[Task brief]
Each entry in the block below needs to be copied out exactly.

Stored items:
{"formula": "Hf6C5", "sg": "C2/m", "case": "(131) surface", "xc": "r2SCAN", "vacuum work function [eV]": 3.5}
{"formula": "Hg₂SiO₄", "sg": "Fddd", "experimental value": "Hg2SiO4 (phase not stated): refractive index = 1.95 (at 589 nm, greatest principal value)", "xc": "r2SCAN, of the electrons alone, at long wavelengths", "optical anisotropy Δn": 0.249, "refractive index n": 2.023}
{"formula": "LaKSiS₄", "sg": "P2₁", "xc": "HSE06", "calculated E_gap [eV]": 3.7}
{"formula": "ScMo7(P2O7)8", "sg": "P-1", "xc": "r2SCAN+U", "ρ [g/cm3]": 3.35, "energy relative to competing phases [meV/atom]": 4}
{"formula": "ZnAl4S7", "sg": "Pmn21", "xc": "r2SCAN+rVV10", "modulus of rigidity (G) [GPa]": 19, "modulus of elasticity [GPa]": 47}
{"formula": "hafnium monosilicide", "sg": "Cmcm", "xc": "r2SCAN", "modulus of rigidity (G) [GPa]": 102, "modulus of elasticity [GPa]": 253}
{"formula": "uzonite (tetraarsenic pentasulfide)", "case": "Mgᵢ defect", "xc": "r2SCAN+rVV10, against HSE06's band edges", "donor energy level below the bottom of the conduction band [eV]": 0.92, "deepest defect level measured from the nearest band edge [eV]": 0.99}
{"formula": "Cu2ZnGeTe2S2", "sg": "C2", "case": "neutral S vacancy, S-rich", "xc": "r2SCAN+rVV10", "defect formation enthalpy ΔHf [eV]": 2.5}
{"formula": "Cd3TeO6", "sg": "P21/c", "xc": "r2SCAN", "high-frequency dielectric constant ε∞ (r2SCAN)": 4.49}
{"formula": "Ni₄Si", "sg": "I4/m", "xc": "r2SCAN", "ρ [g/cm3]": 8.37, "energy relative to competing phases [meV/atom]": 57, "energy of cohesion [eV atom⁻¹]": 4.95, "total DOS at the Fermi energy [per eV per atom]": 0.88}
{"formula": "SrBi2", "sg": "P21/m", "xc": "r2SCAN+rVV10", "elongation of the equilibrium crystal shape": 1.06, "flatness of the equilibrium crystal habit": 1.06, "surface area fraction of the dominant form on the equilibrium crystal shape [%]": 18, "weighted surface energy γ̄ (Wulff shape) [J/m2]": 0.583, "ΔEf (5 nm particle) [eV atom⁻¹]": -0.570, "sphericity of the equilibrium crystal shape": 0.95}
{"formula": "CaTi4Rh5", "sg": "P4/mmm", "xc": "r2SCAN", "net magnetic moment μ [μB/atom]": 0.0}
{"formula": "SnMgSr", "sg": "Pnma", "xc": "r2SCAN", "net magnetic moment μ [μB/atom]": 0.0}
{"formula": "GaCd₂CuSe₄ (101)", "sg": "I4̄2m", "xc": "r2SCAN+rVV10", "surface energy σ [J/m2]": 0.6}
{"formula": "SrAgIn4", "sg": "Cmcm", "xc": "r2SCAN+rVV10", "V/N [A^3/atom]": 25}
{"formula": "Pb₃Li₈", "sg": "R3̄m", "xc": "r2SCAN", "formation enthalpy [eV atom⁻¹]": -0.4}
{"formula": "niobium tin carbide MAX phase", "sg": "P6₃/mmc", "xc": "r2SCAN", "formation enthalpy [eV atom⁻¹]": -0.5}
{"formula": "ScLa₄Te₅", "sg": "R3̄m", "xc": "r2SCAN+rVV10", "modulus of rigidity (G) [GPa]": 25, "modulus of elasticity [GPa]": 67}
{"formula": "CuIn3As2Se2", "sg": "P-4m2", "case": "face: (1 1 4)", "xc": "r2SCAN+rVV10", "weighted surface energy γ̄ (Wulff shape) [J/m2]": 0.55, "surface area fraction of the dominant form on the equilibrium crystal shape [%]": 34, "flatness of the equilibrium crystal habit": 1.76, "elongation of the equilibrium crystal shape": 1, "sphericity of the equilibrium crystal shape": 0.88, "ΔEf (5 nm particle) [eV atom⁻¹]": -0.316}
{"formula": "Mn₃Ag₄O₈ (022̄1)", "sg": "R32", "xc": "r2SCAN+U", "remark": "may be polar", "surface energy σ [J/m2]": 1.3}
{"formula": "PtNi₆Hf₂", "sg": "C2/m", "xc": "r2SCAN", "formation enthalpy [eV atom⁻¹]": -0.5}
{"formula": "AgNiLa", "sg": "Pnma", "xc": "r2SCAN", "bulk modulus B0 [GPa]": 77}
{"formula": "InCd₂AgS₄", "sg": "Pmn2₁", "xc": "r2SCAN+rVV10", "ρ [g/cm3]": 4.85, "energy relative to competing phases [meV/atom]": 4, "energy of cohesion [eV atom⁻¹]": 3.27}
{"formula": "SnCs₂Se₃", "sg": "C2/m", "xc": "HSE06+D3", "calculated E_gap [eV]": 2.9}
{"formula": "Al2GeTe", "sg": "I-42d", "xc": "the study of doping limits (r2SCAN, against HSE06's band edges)", "E_CBM − E_pin for n-type doping [eV]": 0.276, "p-type Fermi level limit above Ev [eV]": 0.21}
{"formula": "Ca2CdAs2", "sg": "Cmc21", "xc": "r2SCAN", "bulk modulus B0 [GPa]": 47}
{"formula": "KCu2S3", "sg": "Cmcm", "xc": "HSEsol", "formation enthalpy [eV atom⁻¹]": -0.5}
{"formula": "Ti₁₅ScO₃₂", "sg": "P4̄m2", "xc": "r2SCANh", "ρ [g/cm3]": 3.86, "energy relative to competing phases [meV/atom]": 40}
{"formula": "Sc3GaO6", "sg": "R-3", "xc": "r2SCAN", "net magnetic moment μ [μB/atom]": 0.0}
{"formula": "Rh₂NiYB (101)", "sg": "P4/mmm", "case": "ISPIN = 1", "xc": "r2SCAN", "vacuum work function [eV]": 3.8}
{"formula": "TaAg₃S₄", "sg": "P4̄3m", "xc": "DD-r2SCANH with spin-orbit coupling", "calculated E_gap [eV]": 3.5}
{"formula": "Al₆Ga₁₆In₈PbSiO₄₈", "sg": "C2", "case": "ISPIN = 1", "xc": "r2SCANh", "V/N [A^3/atom]": 11}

[Answer to this problem]
{"formula": "Hf6C5", "sg": "C2/m", "case": "(131) surface", "xc": "r2SCAN", "vacuum work function [eV]": 3.5}
{"formula": "Hg₂SiO₄", "sg": "Fddd", "experimental value": "Hg2SiO4 (phase not stated): refractive index = 1.95 (at 589 nm, greatest principal value)", "xc": "r2SCAN, of the electrons alone, at long wavelengths", "optical anisotropy Δn": 0.249, "refractive index n": 2.023}
{"formula": "LaKSiS₄", "sg": "P2₁", "xc": "HSE06", "calculated E_gap [eV]": 3.7}
{"formula": "ScMo7(P2O7)8", "sg": "P-1", "xc": "r2SCAN+U", "ρ [g/cm3]": 3.35, "energy relative to competing phases [meV/atom]": 4}
{"formula": "ZnAl4S7", "sg": "Pmn21", "xc": "r2SCAN+rVV10", "modulus of rigidity (G) [GPa]": 19, "modulus of elasticity [GPa]": 47}
{"formula": "hafnium monosilicide", "sg": "Cmcm", "xc": "r2SCAN", "modulus of rigidity (G) [GPa]": 102, "modulus of elasticity [GPa]": 253}
{"formula": "uzonite (tetraarsenic pentasulfide)", "case": "Mgᵢ defect", "xc": "r2SCAN+rVV10, against HSE06's band edges", "donor energy level below the bottom of the conduction band [eV]": 0.92, "deepest defect level measured from the nearest band edge [eV]": 0.99}
{"formula": "Cu2ZnGeTe2S2", "sg": "C2", "case": "neutral S vacancy, S-rich", "xc": "r2SCAN+rVV10", "defect formation enthalpy ΔHf [eV]": 2.5}
{"formula": "Cd3TeO6", "sg": "P21/c", "xc": "r2SCAN", "high-frequency dielectric constant ε∞ (r2SCAN)": 4.49}
{"formula": "Ni₄Si", "sg": "I4/m", "xc": "r2SCAN", "ρ [g/cm3]": 8.37, "energy relative to competing phases [meV/atom]": 57, "energy of cohesion [eV atom⁻¹]": 4.95, "total DOS at the Fermi energy [per eV per atom]": 0.88}
{"formula": "SrBi2", "sg": "P21/m", "xc": "r2SCAN+rVV10", "elongation of the equilibrium crystal shape": 1.06, "flatness of the equilibrium crystal habit": 1.06, "surface area fraction of the dominant form on the equilibrium crystal shape [%]": 18, "weighted surface energy γ̄ (Wulff shape) [J/m2]": 0.583, "ΔEf (5 nm particle) [eV atom⁻¹]": -0.570, "sphericity of the equilibrium crystal shape": 0.95}
{"formula": "CaTi4Rh5", "sg": "P4/mmm", "xc": "r2SCAN", "net magnetic moment μ [μB/atom]": 0.0}
{"formula": "SnMgSr", "sg": "Pnma", "xc": "r2SCAN", "net magnetic moment μ [μB/atom]": 0.0}
{"formula": "GaCd₂CuSe₄ (101)", "sg": "I4̄2m", "xc": "r2SCAN+rVV10", "surface energy σ [J/m2]": 0.6}
{"formula": "SrAgIn4", "sg": "Cmcm", "xc": "r2SCAN+rVV10", "V/N [A^3/atom]": 25}
{"formula": "Pb₃Li₈", "sg": "R3̄m", "xc": "r2SCAN", "formation enthalpy [eV atom⁻¹]": -0.4}
{"formula": "niobium tin carbide MAX phase", "sg": "P6₃/mmc", "xc": "r2SCAN", "formation enthalpy [eV atom⁻¹]": -0.5}
{"formula": "ScLa₄Te₅", "sg": "R3̄m", "xc": "r2SCAN+rVV10", "modulus of rigidity (G) [GPa]": 25, "modulus of elasticity [GPa]": 67}
{"formula": "CuIn3As2Se2", "sg": "P-4m2", "case": "face: (1 1 4)", "xc": "r2SCAN+rVV10", "weighted surface energy γ̄ (Wulff shape) [J/m2]": 0.55, "surface area fraction of the dominant form on the equilibrium crystal shape [%]": 34, "flatness of the equilibrium crystal habit": 1.76, "elongation of the equilibrium crystal shape": 1, "sphericity of the equilibrium crystal shape": 0.88, "ΔEf (5 nm particle) [eV atom⁻¹]": -0.316}
{"formula": "Mn₃Ag₄O₈ (022̄1)", "sg": "R32", "xc": "r2SCAN+U", "remark": "may be polar", "surface energy σ [J/m2]": 1.3}
{"formula": "PtNi₆Hf₂", "sg": "C2/m", "xc": "r2SCAN", "formation enthalpy [eV atom⁻¹]": -0.5}
{"formula": "AgNiLa", "sg": "Pnma", "xc": "r2SCAN", "bulk modulus B0 [GPa]": 77}
{"formula": "InCd₂AgS₄", "sg": "Pmn2₁", "xc": "r2SCAN+rVV10", "ρ [g/cm3]": 4.85, "energy relative to competing phases [meV/atom]": 4, "energy of cohesion [eV atom⁻¹]": 3.27}
{"formula": "SnCs₂Se₃", "sg": "C2/m", "xc": "HSE06+D3", "calculated E_gap [eV]": 2.9}
{"formula": "Al2GeTe", "sg": "I-42d", "xc": "the study of doping limits (r2SCAN, against HSE06's band edges)", "E_CBM − E_pin for n-type doping [eV]": 0.276, "p-type Fermi level limit above Ev [eV]": 0.21}
{"formula": "Ca2CdAs2", "sg": "Cmc21", "xc": "r2SCAN", "bulk modulus B0 [GPa]": 47}
{"formula": "KCu2S3", "sg": "Cmcm", "xc": "HSEsol", "formation enthalpy [eV atom⁻¹]": -0.5}
{"formula": "Ti₁₅ScO₃₂", "sg": "P4̄m2", "xc": "r2SCANh", "ρ [g/cm3]": 3.86, "energy relative to competing phases [meV/atom]": 40}
{"formula": "Sc3GaO6", "sg": "R-3", "xc": "r2SCAN", "net magnetic moment μ [μB/atom]": 0.0}
{"formula": "Rh₂NiYB (101)", "sg": "P4/mmm", "case": "ISPIN = 1", "xc": "r2SCAN", "vacuum work function [eV]": 3.8}
{"formula": "TaAg₃S₄", "sg": "P4̄3m", "xc": "DD-r2SCANH with spin-orbit coupling", "calculated E_gap [eV]": 3.5}
{"formula": "Al₆Ga₁₆In₈PbSiO₄₈", "sg": "C2", "case": "ISPIN = 1", "xc": "r2SCANh", "V/N [A^3/atom]": 11}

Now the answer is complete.